#### Aim of the exercise:
The data must be written out once more, precisely as given.

#### Available data:
┏━━

First-principles data

Formula	Symmetry	Method	Remark	Onset of direct absorption at 1 per μm [eV]	Theoretical onset above band gap [eV]	Onset of direct absorption at 10 per μm [eV]	Direct absorption at 589 nm [per μm]	Efficiency of an ideal solar cell 0.5 μm thick by direct absorption [%]
PrLuO3	Pnma	r2SCAN shifted to the HSE06 gap	4f levels left out	6.27	0.10	6.53	0.00	0.0
C10H17NO3S	P-1, no. 2	r2SCAN+rVV10 shifted to the HSE06 gap	-	5.16	0.00	5.19	0.00	0.0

┗━━

#### Task solution:
First-principles data

Formula	Symmetry	Method	Remark	Onset of direct absorption at 1 per μm [eV]	Theoretical onset above band gap [eV]	Onset of direct absorption at 10 per μm [eV]	Direct absorption at 589 nm [per μm]	Efficiency of an ideal solar cell 0.5 μm thick by direct absorption [%]
PrLuO3	Pnma	r2SCAN shifted to the HSE06 gap	4f levels left out	6.27	0.10	6.53	0.00	0.0
C10H17NO3S	P-1, no. 2	r2SCAN+rVV10 shifted to the HSE06 gap	-	5.16	0.00	5.19	0.00	0.0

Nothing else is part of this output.